Work to be completed> Narrow the data below down to the lines containing "vacancy".

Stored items
──────────

Simulation summary

La4GeBiTe2 (P2/m), In_Bi, 1 in 4
functional: HSE06
density of states within about 0.4 eV of the Fermi energy: 0.251 states/eV per atom

Ta2VFe (Fm-3m), (110) surface, 4.3 Å film
functional: HSE06
workfunction: 4.55 eV

InAsP2Se6 (P21)
functional: HSE06
computed band gap: 1.68 eV

Ti3Ta2Ge3 (P63/mcm), neutral Ti vacancy, 32-atom cell
functional: r2SCAN
density of states within about 0.4 eV of the Fermi energy: 0.567 states/eV per atom

Ti8Ge4AlSnPb2 (C2/m)
functional: BEEF-vdW
density of states within about 0.4 eV of the Fermi energy: 0.658 states/eV per atom

SnMnTl2Te4 (I-42m), (100)-oriented surface, 4.2 Å film
functional: HISS
remark: not the ground state; doubtful: it includes the strain energy of another functional's geometry
E_surf: 0.18 J m⁻²

Al2LaGe2 (P-3m1)
functional: PBEsol
density of states within about 0.2 eV of the Fermi energy: 0.375 states/eV per atom

scheelite-type ScVO4 (I41/a)
functional: r2SCAN
formation energy from the elements: -3.15 eV per atom

SnPd2Ca (P63/mmc), Pb_Sn, 1 in 8
functional: r2SCAN
ΔE_sub: 0.61 eV

OsTaSb, film, in (110) orientation,, about 13 Å thick (on the ordered crystal's own axes)
functional: MGGAC
VBM depth below vacuum: 4.42 eV

Mo4S7Te (Cm)
functional: HSE06+D3(BJ)
computed maximum bandgap in the neighbourhood of the Fermi energy: 1.018 eV
computed electronic gap between occupied and empty levels: 1.018 eV

Ta15W (Pm-3m), V substituting for Ta (site 1 of 4), 1 in 30
functional: OFR2
density of states within about 0.4 eV of the Fermi energy: 1.282 states/eV per atom

ZnNi2Sc2 (Immm), (010)-oriented surface, 10.2 Å film
functional: r2SCAN
workfunction: 3.83 eV

MAX-phase GaTi2N, Zr_Ti, 1 in 16
functional: PBEsol
density of states within about 0.4 eV of the Fermi energy: 0.430 states/eV per atom

GaNiRu2Sc4 (R-3m), Ti_Sc (next to 3 Ga, 1 Ni, 4 Ru and 6 Sc), 1 in 16
functional: SOGGA11
remark: doubtful: it includes the strain energy of another functional's geometry
ΔE_sub: 0.03 eV

TiPt2Ga (P63/mmc)
functional: PET-OMat-S (machine-learned potential)
elastic stiffness c44: 25.31 GPa
isotropic Poisson ratio (VRH): 0.381
polycrystalline longitudinal sound velocity: 4.330 km s⁻¹
transverse elastic wave velocity in the polycrystal: 1.900 km s⁻¹
Θ_D (elastic): 251.2 K

CrGe2F6 (P-1), atomically thin sheet, 1 layer
functional: HISS
VBM depth below vacuum: 6.27 eV

HgZn2Se3 (Cc)
functional: r2SCAN
atomic volume: 24.7 Å³/atom

Ti3Ga (Pmmn)
functional: r²SCAN+rVV10
density of states within about 0.2 eV of the Fermi energy: 0.760 states/eV per atom

SnIn2TeO8 (Cmmm), (010)-oriented surface, 7.0 Å film
functional: HSE12s+SOC
VBM depth below vacuum: 9.14 eV

Hg5ZnS6 (P3m1), neutral S vacancy (site 6 of 6), 36-atom cell, from the pure elements
functional: BEEF-vdW
remark: doubtful: it includes the strain energy of another functional's geometry
ΔE_f: 0.46 eV

Zn7Ti2Sc4 (R3m)
functional: MACE-MPA-0 (machine-learned potential)
transverse elastic wave velocity in the polycrystal: 2.585 km s⁻¹
Θ_D (elastic): 332.3 K

MoW4Ta3 (P4/mmm), Nb_Ta (site 2 of 2), 1 in 12
functional: r²SCAN+SOC
remark: doubtful: it includes the strain energy of another functional's geometry
ΔE_sub: 0.17 eV

RuYKH6 (F-43m), neutral Y_Ru, 72-atom cell
functional: vdW-DF-C09
remark: doubtful
computed maximum bandgap in the neighbourhood of the Fermi energy: 1.268 eV

ZrCu2Na2S4 (C2/m), (001)-oriented surface, 6.5 Å film
functional: HSE06
VBM depth below vacuum: 3.24 eV

SnSc5Te5 (C2/m)
functional: WC
remark: doubtful: it includes the strain energy of another functional's geometry
formation energy from the elements: -1.15 eV per atom

Bi2In8Au, film, in (100) orientation,, about 8 Å thick (on the ordered crystal's own axes)
functional: LDA
workfunction: 3.96 eV

Ti (P6/mmm), Pd_Ti (11-fold site), 1 in 36
functional: HSE06
ΔE_sub: -0.46 eV

PdPtCo2Si2 (P4mm), Fe_Co, 12.5% Fe
functional: LDA
density of states within about 0.4 eV of the Fermi energy: 0.791 states/eV per atom
spin polarization near the Fermi level: -20.89 %
total spin moment m_s of the cell: 3.698 Bohr magnetons
maximum spin magnetic moment on a single atom: 2.193 Bohr magnetons

SnGa2AuSr (Imm2), (100)-oriented surface, 8.7 Å film
functional: AM05
remark: doubtful: it includes the strain energy of another functional's geometry
E_surf: 0.82 J m⁻²

Zn3NiZr2, film, in (10-10) orientation,, about 9 Å thick (on the ordered crystal's own axes), with Ag for the outermost Zn
functional: HSE12
magnetization M: 0.43 μB/atom

AlGaIn6N8 (Pm), neutral V_In (site 4 of 6), 32-atom cell, from the pure elements
functional: PET-OMat-S (machine-learned potential)
ΔE_f: 5.78 eV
DFT results

Crystal; Case; Functional; Remark; Enthalpy at 298 K relative to the separated reactants [kJ/mol]
gas-phase Si(CH3)4 + AlH3 ligand-exchange product complex before dissociation into SiH(CH3)3 and AlH2(CH3); spin multiplicity 1; PW6B95-D3(BJ)//ωB97X-D3(BJ); not checked against measurements; -40.4
gas-phase Al(CH3)2Cl + Al(C2H5)3 ligand-exchange product complex before dissociation into Al(C2H5)(CH3)Cl and Al(C2H5)2(CH3); spin multiplicity 1; r2SCAN-D4//ωB97X-D3(BJ); not checked against measurements; -109.3
gas-phase RhCl(CO)2 + Zn(C2H5)2 ligand-exchange product complex before dissociation into Rh(C2H5)(CO)2 and Zn(C2H5)Cl; spin multiplicity 1; PBE0-D3(BJ)//ωB97X-D3(BJ); not checked against measurements; -160.0
product complex in the IrF5 + SiH3F abstraction channel of the gas-phase IrF6 + SiH3 reaction; spin multiplicity 3; PBE0-D3(BJ)//ωB97X-D3(BJ); "not checked against measurements; strong spin-orbit coupling is left out"; -374.3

First-principles data

formula	system	method	remark	result
InGaZnO<sub>4</sub> in a low-density amorphous state at 4.75 g/cm³	O atom (bonded to 1 In, 1 Ga and 1 Zn; 2.68 Å from the defect) at an O vacancy (charge +2; the missing O was bonded to 1 In and 2 Ga; nearest metals In at 2.0 Å, Ga at 2.7 Å, Ga at 3.0 Å, Ga at 3.2 Å and Ga at 3.7 Å)	r²SCAN	such values missed their lab check; a learned potential made the glass; includes a lasting rearrangement of the glass	¹⁷O QCC (C_Q) 3.71 MHz; electric field gradient asymmetry parameter 0.57
amorphous InGaO_x (In/Ga = 3/1)	O atom (bonded to 4 In; 3.24 Å from the defect) at an O vacancy (charge +2; the missing O was bonded to 3 In and 1 Ga; nearest metals In at 2.4 Å, In at 2.4 Å, In at 2.7 Å, Ga at 3.0 Å and Ga at 3.5 Å)	HSE06 on r2SCAN geometries	such values missed their lab check; a learned potential made the glass; includes a lasting rearrangement of the glass	¹⁷O QCC (C_Q) -2.18 MHz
Crystal	Symmetry	System	measured	Functional	Remark	E$_{surf}$ [J m-2]
zinc-blende AlP	F-43m, no. 216	(1 1 0) slab, 5.8 Å film	-	LDA	doubtful: it includes the strain energy of another functional's geometry	1.18
rhombohedral MgSiO$_{3}$	R3c, no. 161	(11-20) slab, 4.8 Å film	-	rigid-ion Morse (force field)	-	1.68
orthorhombic PdPtGe$_{2}$	Pmn2$_{1}$, no. 31	(1 0 0) slab, 7.3 Å film	-	PET-OMAD-S (machine-learned potential)	-	1.34
cubic Al	Fm-3m, no. 225	(0 0 1) slab, 12.1 Å film	Al (Fm-3m): mean surface energy = 1.12 J/m²	SevenNet-0 (machine-learned potential)	-	0.72
tetragonal TiRhCoAl	P4mm, no. 99	(1 1 0) slab, 6.4 Å film	-	r²SCAN	doubtful: it includes the strain energy of another functional's geometry	1.85
NbW2Mo2	Fmm2	(010) surface, 9.0 Å film	-	PET-OMat-S (machine-learned potential)	-	2.85
trigonal CdZn$_{2}$O$_{3}$	P3m1, no. 156	(11-20) slab, 8.4 Å film	-	PBEsol+D3	doubtful: it includes the strain energy of another functional's geometry	1.17
Mo6C5	C2/m	(110) surface, 8.8 Å film	-	LDA	doubtful: it includes the strain energy of another functional's geometry	2.40
rhombohedral Nb$_{2}$CN	R-3m, no. 166	(10-10) slab, 3.6 Å film	-	PET-OMAD-S (machine-learned potential)	-	2.52
orthorhombic TaTiSi$_{2}$	Cmmm, no. 65	(0 1 0) slab, 11.1 Å film	-	r2SCAN+SOC	doubtful: it includes the strain energy of another functional's geometry	1.31
cubic Tl	Im-3m, no. 229	(1 1 1) slab, 12.6 Å film	Tl (phase not stated): mean surface energy = 0.56 J/m² (553 K)	RPBE	doubtful: it includes the strain energy of another functional's geometry	0.13
ThCr2Si2-type BaPd2As2	I4/mmm	(100) surface, 8.9 Å film	-	PBE	doubtful: it includes the strain energy of another functional's geometry	0.68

──────────

Exercise result>
Ti3Ta2Ge3 (P63/mcm), neutral Ti vacancy, 32-atom cell
Hg5ZnS6 (P3m1), neutral S vacancy (site 6 of 6), 36-atom cell, from the pure elements
InGaZnO<sub>4</sub> in a low-density amorphous state at 4.75 g/cm³	O atom (bonded to 1 In, 1 Ga and 1 Zn; 2.68 Å from the defect) at an O vacancy (charge +2; the missing O was bonded to 1 In and 2 Ga; nearest metals In at 2.0 Å, Ga at 2.7 Å, Ga at 3.0 Å, Ga at 3.2 Å and Ga at 3.7 Å)	r²SCAN	such values missed their lab check; a learned potential made the glass; includes a lasting rearrangement of the glass	¹⁷O QCC (C_Q) 3.71 MHz; electric field gradient asymmetry parameter 0.57
amorphous InGaO_x (In/Ga = 3/1)	O atom (bonded to 4 In; 3.24 Å from the defect) at an O vacancy (charge +2; the missing O was bonded to 3 In and 1 Ga; nearest metals In at 2.4 Å, In at 2.4 Å, In at 2.7 Å, Ga at 3.0 Å and Ga at 3.5 Å)	HSE06 on r2SCAN geometries	such values missed their lab check; a learned potential made the glass; includes a lasting rearrangement of the glass	¹⁷O QCC (C_Q) -2.18 MHz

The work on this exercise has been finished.